● **EXERCISE DESCRIPTION**:
Once every line in the data that follows has been checked for the word "sites", give only the number of lines that hold it.

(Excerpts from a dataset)
* * *

First-principles data

At the rev-vdW-DF2 level, the reaction NH* + O* → OH* + N* on Ni/Si-terminated NiSi(010) (axes b < a < c) shows a N-H distance in the transition state (breaking bond) of 1.35 Å, a H-O distance in the transition state (forming bond) of 1.24 Å, a magnitude of the transition state's imaginary frequency (rigid slab) of 1483 cm-1, a net Bader charge on the adsorbate in the transition state of -2.78 e and a zero-point correction to the forward barrier of -0.14 eV.
At the HSE06 on r²SCAN+rVV10 geometries level, Hf0.5Zr0.5O2:Al (Pca2₁, 6.25% cation-site substitution, 1.56% of O sites vacant for charge balance) ((111) film at -1% biaxial strain, one quasi-random Hf15Zr15Al2O63 cell, lowest unconstrained path found for polarization reversal in 32 formula units) shows a computed band gap (at the transition state) of 5.14 eV.
At the r²SCAN+rVV10 level, a surface O atom (bonded to 2 Si; 2.4 Å below the surface's top heavy atom; one of 7 alike) of α-quartz SiO2(0001) with 9.7 F per nm² shows a bond length O-Si of 1.61 Å.
At the r²SCAN+rVV10 on rev-vdW-DF2 geometries level, an ordered monolayer of the amine C8H19N (R-NH2 → RNH2*, R = octyl) on bare Cu(111) substrate (5.21 molecules per nm², 2 per cell) (remark: not checked against measurements) shows a work function of the uncoated surface of 4.95 eV.
According to harmonic transition-state theory on rev-vdW-DF2, the formation of C5H5* and SiI* from cyclo[CH(SiI)CHCHCHCH]* on silicon-terminated TiSi(210) (axis convention b < c < a) (remark: this method missed its lab check on barriers; the saddle has no imaginary mode on a rigid slab; the saddle is mainly another motion than the bond's breaking) has a log10 of the forward rate constant in s⁻¹ (200 °C) of 8.7, a log10 of the forward rate constant in s⁻¹ (300 °C) of 9.2, a log10 of the forward rate constant in s⁻¹ (400 °C) of 9.6 and a log10 of the backward rate constant in s⁻¹ (300 °C, per site at unit coverages) of 7.2.
At the PBEsol + Landauer transport level, an N atom in an interstitial site of the asymmetric 70° (10 -6 -4 1)/(8 -6 -2 -9) GB in hcp Ru (site ranked 67 of 130 from the most stable by a learned potential, 0.99 solute atoms per nm²) (remark: the same calculation in r2SCAN missed its lab check on pure metals' clean boundaries) shows a specific resistance added to the clean boundary's of 0.060 fΩ m², a specific resistance of 0.823 fΩ m², a mean electron reflection probability (incident from the (10 -6 -4 1) grain) of 53.6 %, a mean electron reflection probability (incident from the (8 -6 -2 -9) grain) of 59.2 % and a Landauer conductance per area of 0.6850 ×10¹⁵ S/m².
According to ωB97M-V//ωB97X-D3(BJ), gaseous Rh(SiH3)(CO)2 (name: dicarbonyl(silyl)rhodium) has a ground-state spin multiplicity of 1.
According to scalar-relativistic r²SCAN, a pair of neutral In and Ba atoms in vacuum (lowest electronic state found, positive if the Ba end is positive) has a dipole moment (2.4 Å apart) of 2.33 D, a dipole moment (2.6 Å apart) of 3.63 D and a dipole moment (2.8 Å apart) of 4.61 D.
According to HSE06-D3(BJ)//r²SCAN+rVV10, the etch step *Ga + *OH + HBr(g) → *Ga-Br + H2O(g) (HBr turning OH into H2O, with its Br going to Ga; once the site has reacted with 1 HBr) on bare amorphous InGaZnO4 (1.16 nm² cell) (remark: not checked against measurements; one patch of a glass that a learned potential made; other bonds change too) has a reaction energy (from the separated reactants to the separated products, at the best site found) of -1.02 eV.
At the ωB97M-V//ωB97X-D3(BJ) level, the gas-phase dissociation BCl2(dmae)⁺ → BCl(dmae) + Cl⁺ (dmae: 2-dimethylaminoethoxo) (remark: not checked against measurements) shows a dissociation energy at 0 K of 9.02 eV.
According to HSE06, a N-site vacancy adjacent to As incorporated on the N sublattice in GaN (gallium(III) nitride) (charge 0, spin 1/2, about Cs symmetry, nucleus: As with 4 Ga at 2.27 to 2.31 Å, part of the defect, 3.56 Å from the atom with the most spin) (remark: the isotropic part lacks core polarization; in a test radical the isotropic part was over 25% off the all-electron value) has an isotropic ⁷⁵As hyperfine coupling a of -21.1 MHz and an axial ⁷⁵As hyperfine coupling b (A∥ = a + 2b) of -1.61 MHz.
At the rev-vdW-DF2 with HSE06 band edges level, interstitial F in zinc-blende GaAs in F-43m (with the pure elements as reservoirs) (remark: a lower state may be missing; not checked against measurements) shows a formation energy with Fermi level in mid gap of -2.19 eV and a most stable charge with Fermi level in mid gap of -1 e.
According to harmonic transition-state theory on RPBE//rev-vdW-DF2, the reaction SiI3OC(CH3)(CHC(CH3)(O))* → acac* + SiI3* on Si-terminated CoSi2(111) (acac: acetylacetonate) (remark: only an estimate, as no saddle converged) has a log10 of the backward rate constant in s⁻¹ (300 °C, per site at unit coverages) of -5.0 and a log10 of the reaction probability per collision from the gas (300 °C) of -20.2.
According to binary-encounter-Bethe (BEB) theory on Hartree-Fock orbitals with an ωB97M-V threshold, gaseous CuF(vtms) (name: fluoro(vinyltrimethylsilane)copper) (remark: not checked against measurements; its ionization threshold is unsure; Hartree-Fock's electronic state may differ from DFT's) has a peak total electron-impact ionization cross section of 18.2 Å² and an electron energy at the peak of the ionization cross section of 92 eV.
According to transition-state theory on rev-vdW-DF2//r²SCAN+rVV10, butanethiol adsorbed on bare amorphous HfO2 (1.19 nm² cell) (remark: this method missed its lab check on desorption; one patch of a glass that a learned potential made) has a Arrhenius activation energy of molecular desorption (250 °C) of 1.38 eV, a log10 of the rate constant of molecular desorption in s⁻¹ (150 °C) of 1.8, a log10 of the rate constant of molecular desorption in s⁻¹ (250 °C) of 5.0, a log10 of the rate constant of molecular desorption in s⁻¹ (350 °C) of 7.1 and a log10 of the rate constant of molecular desorption in s⁻¹ (450 °C) of 8.6.
According to HSE06 on r²SCAN+rVV10 geometries, α-PbO2-type TiO2 with 2 Sc for Ti and 1 O vacancy in 12 formula units (lowest arrangement found, stress-free, space group P1) (remark: not checked against measurements; the α-PbO2-type cell's phonons weren't tested) has a computed band gap of 4.29 eV.
At the transition-state theory on r²SCAN+rVV10 (no better than guessing on published processes) level, the initial uptake of (ethylcyclopentadienyl)(pyrrolyl)ruthenium after the inhibitor acetic acid (100 Pa; a full layer wherever it stays) on bare Ru(0001) versus methylated amorphous SiO2 (a model of SiOCH), with 2.8 Si-CH3 and 1.4 OH per nm² (precursor at 10 Pa) (remark: this method missed its lab check on sticking probabilities; first steps on ideal surfaces, not a film's selectivity; one patch of a glass that a learned potential made; the slab may have a lower form; this approach missed its lab check on selectivity; uptake on Ru(0001) is rough; uptake on SiOCH may be too low) shows a log10 of the uptake rate on Ru(0001) over that on SiOCH (150 °C) of -55.6, a log10 of the uptake rate on Ru(0001) over that on SiOCH (250 °C) of -45.9 and a log10 of the uptake rate on Ru(0001) over that on SiOCH (350 °C) of -39.2.
According to r²SCAN+rVV10, a cluster of 4 Ag atoms on the bare AlN(10-10) surface (lowest heaped or upright form) has a shortest Ag-Ag distance within the cluster of 2.57 Å, a shortest distance to a surface N atom of 2.14 Å, a net Bader charge on the cluster of -0.34 e, a net Hirshfeld spin moment on the cluster of 0.0 μB and an adhesion energy against the free cluster frozen in this shape (positive if bound) of 4.20 eV.
According to r²SCAN+rVV10, monoclinic HfO2, space group P21/c, with La on 12.5% and Ta on 12.5% of cation sites (stress-free, one quasi-random Hf24La4Ta4O64 cell) has a monoclinic angle of 98.5 degrees and a volume per cation site of 35.24 Å³.
According to harmonic transition-state theory on RPBE//rev-vdW-DF2, the reaction AlH(MeCp)* → AlH* + (MeCp)* on Al/Sc-terminated Al3Sc(111) has a log10 of the forward rate constant in s⁻¹ (200 °C) of 5.4, a log10 of the forward rate constant in s⁻¹ (300 °C) of 6.8, a log10 of the forward rate constant in s⁻¹ (400 °C) of 7.7 and a log10 of the backward rate constant in s⁻¹ (300 °C, per site at unit coverages) of 7.0.
At the r²SCAN+rVV10 level, adsorption structure of H2O on bare, non-hydroxylated m-WO3(001) (coverage 0.92 per nm², intact) shows a deformation energy of the surface of 0.30 eV, a deformation energy of the adsorbate of 0.02 eV, an interaction energy of the deformed adsorbate and surface of -1.56 eV, a nonlocal dispersion term of the adsorption energy of -0.19 eV, a zero-point energy change on adsorption of 0.13 eV and a highest harmonic wavenumber of the adsorbate of 3639 cm-1.
At the spin-polarized r²SCAN+rVV10 on geometries relaxed without spin level, tetragonal (P4mm) KNbO3(001) sandwiched between SrO-terminated SrVO3(001) electrodes under short-circuit conditions (17 cation planes thick, ending in NbO2, cubic perovskite SrVO3 strained to fit the film, abrupt single-domain model) (remark: the same calculation in r2SCAN+rVV10 missed its lab check; sensitive to the k-mesh; carriers spilled into the film in r2SCAN+rVV10, so barriers and fields reflect a pinned band edge, not the interface; includes any change in the interface's bonding) shows a change in the electron barrier on polarization switching (pointing away from the electrode minus toward it) of 0.12 eV.
At the r2SCAN level, a Zn atom (bonded to 4 O; 2.97 Å from the defect) at an O vacancy (charge +2; the missing O was bonded to 4 Zn; nearest metals Zn at 1.7 Å, Zn at 2.1 Å, Zn at 2.9 Å, Zn at 2.9 Å and Zn at 3.0 Å) in amorphous indium zinc oxide with an atomic In:Zn ratio of 1:5 (remark: such values missed their lab check; a learned potential made the glass) shows a quadrupole coupling C_Q of ⁶⁷Zn of 16.7 MHz and a field-gradient asymmetry η of 0.30.
According to HSE06, In incorporated on the Ba sublattice in tetragonal perovskite barium titanium oxide (remark: the perfect host is probably unstable at 0 K; the host's gap is unsure; this method missed its lab check) has a transition level above valence band (+1/0) of 2.48 eV, a transition level below conduction band (+1/0) of 0.89 eV, a transition level above valence band (0/-1) of 2.72 eV and a transition level below conduction band (0/-1) of 0.65 eV.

* * *

● **SOLUTION FOR THIS TASK**:
2